**Task goal**
Every line from the beginning of the data through the line containing "At the ML-r2SCAN and" should be reproduced exactly, and no further lines should be output.

[Data to examine Boundary: Start]

According to ML-DFT (r2SCAN), Mg4P6N12Te (P1) has a static dielectric constant ε0 of 8.0.

According to ML-r2SCAN+U and HSE06, SrCo2(PO4)2 (P-3) has a static dielectric constant ε0 of 7.2.

According to ML-DFT (r2SCAN), Mn2Si3Ge3Pb7O21 (I-4) has a static dielectric constant ε0 of 22.7.

At the ML-DFT (r2SCAN) level, ScSbO4 (C2/c) shows a static dielectric constant ε0 of 18.5.

At the ML-DFT (r2SCAN) level, Sr2Ca2ZrSiO8 (P-3m1) shows a static dielectric constant ε0 of 25.0.

According to ML-DFT (r2SCAN), La3SiCl4F (Pnma) has a static dielectric constant ε0 of 15.9.

At the ML-r2SCAN and r2SCAN+rVV10 level, Li2SnSe2S (Cmc2_1) shows a static dielectric constant ε0 of 7.8.

According to ML-r2SCAN and r2SCAN+rVV10, K3RbDy4Te8 (R-3m) has a static dielectric constant ε0 of 12.2.

According to ML-r2SCANh, Zn2I3N3 (C2) has a static dielectric constant ε0 of 5.98.

At the ML-HSEsol level, Tl2BaTiTe4 (I-42m) shows a static dielectric constant ε0 of 22.3.

According to ML-r2SCANh, BaCN2 (Pnnm) has a static dielectric constant ε0 of 8.9.

According to ML-r2SCANh, Sr2PuHfO6 (C2/m) has a static dielectric constant ε0 of 23.0.

According to ML-r2SCAN+rVV10, MgZn3S4 (R3c) has a static dielectric constant ε0 of 7.9.

At the ML-DFT (r2SCAN) level, Sr3Ca2La3Se3N3O4 (Pca2_1) shows a static dielectric constant ε0 of 17.6.

According to ML-DFT (r2SCAN), Sr5ZrTi4O15 (Cmm2) has a static dielectric constant ε0 of 125.

At the ML-r2SCAN+U and HSE06 level, TlCe(SO4)2 (R-3m) shows a static dielectric constant ε0 of 12.6.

Cu₃O₁₂Ru₄Tm [No. 204], one copper and one ruthenium atom with their lattice sites swapped, charge: 0; ML-r2SCAN meta-GGA; defect formation energy E_form of a closely spaced antisite pair 1.40 eV
a-Te₄₄Ga₂₁As₁₈Se₁₇; ML-r²SCAN+rVV10 (remark: a learned potential made the glass); material density 5.16 g cm⁻³
As₂Se₃ [No. 62], Hᵢ, at the defect's most favorable μ limit; ML-r²SCAN+rVV10 with HSE06 band edges (remark: further charges may be stable); formation energy for E_F in the middle of the band gap 1.04 eV
CuLa₂O₆Ru [No. 2]; ML-r²SCAN+U (remark: without LO-TO splitting); highest optical phonon frequency at Γ 657 cm-1
Cl₅NaTc [No. 15]; ML-r²SCAN+rVV10; B_0 18.5 GPa
Mo₃S₄/3C-SiC(001); ML-r²SCAN with HSE06 band edges (remark: this method failed a lab check); electron injection barrier 0.23 eV
Re₃Sb in contact with ZrO₂; ML-r2SCAN meta-GGA (remark: a learned potential made the glass; this method failed a lab check); WF_eff 4.52 eV
In0.375Al0.625Sb/AlAs on AlSb(110); ML-HSE06 + SOC (remark: this method failed a lab check); band offset CBM(second layer) − CBM(first layer) -0.69 eV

# Values estimated by a neural network for known or invented materials (not simulated directly)

When Mo on AlP(110) is calculated with ML-r²SCAN, the specific interface energy γ_i is 1.40 J/m2.
We ran ML-r²SCAN on Os on ZnSe(001) and found that its specific interface energy γ_i is 2.43 J/m2.
We ran ML-r²SCAN on LaRh3 on Cd2SeTe(001) and found that its specific interface energy γ_i is -0.50 J/m2.
We ran ML-r²SCAN on AlGaAs2(001) contacted by ZrGa and found that its specific interface energy γ_i is 0.13 J/m2.
When CdSe(10-10) contacted by Cr3Si is calculated with ML-r²SCAN, the specific interface energy γ_i is 1.89 J/m2.
We ran ML-r²SCAN on GaAs(110) contacted by CoZn13 and found that its specific interface energy γ_i is 0.82 J/m2.
When AlGaN2(10-10) contacted by YGa2 is calculated with ML-r²SCAN, the specific interface energy γ_i is 1.01 J/m2.
We ran ML-r²SCAN on Ru on GaAs(001) and found that its specific interface energy γ_i is 1.44 J/m2.
We ran ML-r²SCAN on ZnTe(001) contacted by PdCoO2 and found that its specific interface energy γ_i is -1.52 J/m2.
We ran ML-r²SCAN on Zn on AlGaN2(000-1) and found that its specific interface energy γ_i is 1.44 J/m2.
When YTe on Si(111) is calculated with ML-r²SCAN, the specific interface energy γ_i is 0.31 J/m2.
When 6H-SiC(000-1) contacted by TaV2 is calculated with ML-r²SCAN, the specific interface energy γ_i is 0.72 J/m2.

[Data to examine Boundary: End]

**Reply**
According to ML-DFT (r2SCAN), Mg4P6N12Te (P1) has a static dielectric constant ε0 of 8.0.

According to ML-r2SCAN+U and HSE06, SrCo2(PO4)2 (P-3) has a static dielectric constant ε0 of 7.2.

According to ML-DFT (r2SCAN), Mn2Si3Ge3Pb7O21 (I-4) has a static dielectric constant ε0 of 22.7.

At the ML-DFT (r2SCAN) level, ScSbO4 (C2/c) shows a static dielectric constant ε0 of 18.5.

At the ML-DFT (r2SCAN) level, Sr2Ca2ZrSiO8 (P-3m1) shows a static dielectric constant ε0 of 25.0.

According to ML-DFT (r2SCAN), La3SiCl4F (Pnma) has a static dielectric constant ε0 of 15.9.

At the ML-r2SCAN and r2SCAN+rVV10 level, Li2SnSe2S (Cmc2_1) shows a static dielectric constant ε0 of 7.8.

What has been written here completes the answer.